**Work order:** An identical copy of all records below is to be written out.

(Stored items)
========================================

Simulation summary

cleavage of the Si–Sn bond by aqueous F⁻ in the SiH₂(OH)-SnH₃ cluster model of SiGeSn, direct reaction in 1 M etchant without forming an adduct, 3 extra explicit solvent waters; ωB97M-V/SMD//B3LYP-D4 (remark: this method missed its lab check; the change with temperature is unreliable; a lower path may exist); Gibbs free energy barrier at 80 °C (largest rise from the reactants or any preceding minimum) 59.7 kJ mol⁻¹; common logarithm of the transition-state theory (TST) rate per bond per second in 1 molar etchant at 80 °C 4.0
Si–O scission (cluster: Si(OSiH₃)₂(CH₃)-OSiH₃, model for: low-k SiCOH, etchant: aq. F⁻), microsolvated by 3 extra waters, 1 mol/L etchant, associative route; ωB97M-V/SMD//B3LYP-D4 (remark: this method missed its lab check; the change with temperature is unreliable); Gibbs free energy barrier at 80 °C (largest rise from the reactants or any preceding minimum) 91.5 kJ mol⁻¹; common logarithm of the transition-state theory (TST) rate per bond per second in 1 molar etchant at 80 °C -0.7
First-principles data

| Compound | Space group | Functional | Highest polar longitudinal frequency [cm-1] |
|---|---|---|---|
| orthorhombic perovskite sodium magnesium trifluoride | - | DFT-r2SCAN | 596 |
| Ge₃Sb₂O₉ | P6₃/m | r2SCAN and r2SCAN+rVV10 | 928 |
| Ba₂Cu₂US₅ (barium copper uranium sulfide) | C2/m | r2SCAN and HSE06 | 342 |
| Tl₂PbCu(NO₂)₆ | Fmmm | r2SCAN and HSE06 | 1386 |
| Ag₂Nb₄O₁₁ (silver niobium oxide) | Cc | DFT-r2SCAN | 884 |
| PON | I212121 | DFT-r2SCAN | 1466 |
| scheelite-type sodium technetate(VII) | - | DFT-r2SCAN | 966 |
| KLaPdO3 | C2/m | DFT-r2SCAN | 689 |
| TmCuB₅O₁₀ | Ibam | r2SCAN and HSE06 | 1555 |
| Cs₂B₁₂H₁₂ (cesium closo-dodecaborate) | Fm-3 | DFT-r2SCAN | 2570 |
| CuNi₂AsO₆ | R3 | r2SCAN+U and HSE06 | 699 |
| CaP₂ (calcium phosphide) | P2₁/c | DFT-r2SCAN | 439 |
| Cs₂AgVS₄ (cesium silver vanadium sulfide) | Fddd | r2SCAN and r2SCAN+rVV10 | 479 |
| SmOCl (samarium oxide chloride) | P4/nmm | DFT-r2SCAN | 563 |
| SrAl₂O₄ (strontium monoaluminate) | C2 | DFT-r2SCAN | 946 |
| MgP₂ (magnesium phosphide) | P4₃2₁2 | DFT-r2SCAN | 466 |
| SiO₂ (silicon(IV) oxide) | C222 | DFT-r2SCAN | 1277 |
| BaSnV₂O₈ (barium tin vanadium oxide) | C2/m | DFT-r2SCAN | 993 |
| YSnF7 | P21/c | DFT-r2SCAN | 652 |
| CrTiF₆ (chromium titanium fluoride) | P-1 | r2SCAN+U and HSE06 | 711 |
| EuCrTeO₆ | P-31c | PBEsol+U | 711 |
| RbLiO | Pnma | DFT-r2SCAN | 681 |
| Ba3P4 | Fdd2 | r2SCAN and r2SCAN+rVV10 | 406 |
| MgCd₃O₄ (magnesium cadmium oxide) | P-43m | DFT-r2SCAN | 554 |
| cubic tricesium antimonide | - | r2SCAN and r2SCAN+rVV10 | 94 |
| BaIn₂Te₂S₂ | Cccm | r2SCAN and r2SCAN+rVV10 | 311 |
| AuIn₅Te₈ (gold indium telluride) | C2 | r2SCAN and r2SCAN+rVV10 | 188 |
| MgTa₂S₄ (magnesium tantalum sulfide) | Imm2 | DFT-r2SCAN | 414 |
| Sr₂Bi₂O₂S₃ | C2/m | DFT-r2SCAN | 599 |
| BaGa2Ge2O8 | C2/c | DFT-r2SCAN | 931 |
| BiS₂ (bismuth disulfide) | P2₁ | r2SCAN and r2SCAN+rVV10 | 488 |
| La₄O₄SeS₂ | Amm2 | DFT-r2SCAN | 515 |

========================================

**Result below:**
Simulation summary

cleavage of the Si–Sn bond by aqueous F⁻ in the SiH₂(OH)-SnH₃ cluster model of SiGeSn, direct reaction in 1 M etchant without forming an adduct, 3 extra explicit solvent waters; ωB97M-V/SMD//B3LYP-D4 (remark: this method missed its lab check; the change with temperature is unreliable; a lower path may exist); Gibbs free energy barrier at 80 °C (largest rise from the reactants or any preceding minimum) 59.7 kJ mol⁻¹; common logarithm of the transition-state theory (TST) rate per bond per second in 1 molar etchant at 80 °C 4.0
Si–O scission (cluster: Si(OSiH₃)₂(CH₃)-OSiH₃, model for: low-k SiCOH, etchant: aq. F⁻), microsolvated by 3 extra waters, 1 mol/L etchant, associative route; ωB97M-V/SMD//B3LYP-D4 (remark: this method missed its lab check; the change with temperature is unreliable); Gibbs free energy barrier at 80 °C (largest rise from the reactants or any preceding minimum) 91.5 kJ mol⁻¹; common logarithm of the transition-state theory (TST) rate per bond per second in 1 molar etchant at 80 °C -0.7
First-principles data

| Compound | Space group | Functional | Highest polar longitudinal frequency [cm-1] |
|---|---|---|---|
| orthorhombic perovskite sodium magnesium trifluoride | - | DFT-r2SCAN | 596 |
| Ge₃Sb₂O₉ | P6₃/m | r2SCAN and r2SCAN+rVV10 | 928 |
| Ba₂Cu₂US₅ (barium copper uranium sulfide) | C2/m | r2SCAN and HSE06 | 342 |
| Tl₂PbCu(NO₂)₆ | Fmmm | r2SCAN and HSE06 | 1386 |
| Ag₂Nb₄O₁₁ (silver niobium oxide) | Cc | DFT-r2SCAN | 884 |
| PON | I212121 | DFT-r2SCAN | 1466 |
| scheelite-type sodium technetate(VII) | - | DFT-r2SCAN | 966 |
| KLaPdO3 | C2/m | DFT-r2SCAN | 689 |
| TmCuB₅O₁₀ | Ibam | r2SCAN and HSE06 | 1555 |
| Cs₂B₁₂H₁₂ (cesium closo-dodecaborate) | Fm-3 | DFT-r2SCAN | 2570 |
| CuNi₂AsO₆ | R3 | r2SCAN+U and HSE06 | 699 |
| CaP₂ (calcium phosphide) | P2₁/c | DFT-r2SCAN | 439 |
| Cs₂AgVS₄ (cesium silver vanadium sulfide) | Fddd | r2SCAN and r2SCAN+rVV10 | 479 |
| SmOCl (samarium oxide chloride) | P4/nmm | DFT-r2SCAN | 563 |
| SrAl₂O₄ (strontium monoaluminate) | C2 | DFT-r2SCAN | 946 |
| MgP₂ (magnesium phosphide) | P4₃2₁2 | DFT-r2SCAN | 466 |
| SiO₂ (silicon(IV) oxide) | C222 | DFT-r2SCAN | 1277 |
| BaSnV₂O₈ (barium tin vanadium oxide) | C2/m | DFT-r2SCAN | 993 |
| YSnF7 | P21/c | DFT-r2SCAN | 652 |
| CrTiF₆ (chromium titanium fluoride) | P-1 | r2SCAN+U and HSE06 | 711 |
| EuCrTeO₆ | P-31c | PBEsol+U | 711 |
| RbLiO | Pnma | DFT-r2SCAN | 681 |
| Ba3P4 | Fdd2 | r2SCAN and r2SCAN+rVV10 | 406 |
| MgCd₃O₄ (magnesium cadmium oxide) | P-43m | DFT-r2SCAN | 554 |
| cubic tricesium antimonide | - | r2SCAN and r2SCAN+rVV10 | 94 |
| BaIn₂Te₂S₂ | Cccm | r2SCAN and r2SCAN+rVV10 | 311 |
| AuIn₅Te₈ (gold indium telluride) | C2 | r2SCAN and r2SCAN+rVV10 | 188 |
| MgTa₂S₄ (magnesium tantalum sulfide) | Imm2 | DFT-r2SCAN | 414 |
| Sr₂Bi₂O₂S₃ | C2/m | DFT-r2SCAN | 599 |
| BaGa2Ge2O8 | C2/c | DFT-r2SCAN | 931 |
| BiS₂ (bismuth disulfide) | P2₁ | r2SCAN and r2SCAN+rVV10 | 488 |
| La₄O₄SeS₂ | Amm2 | DFT-r2SCAN | 515 |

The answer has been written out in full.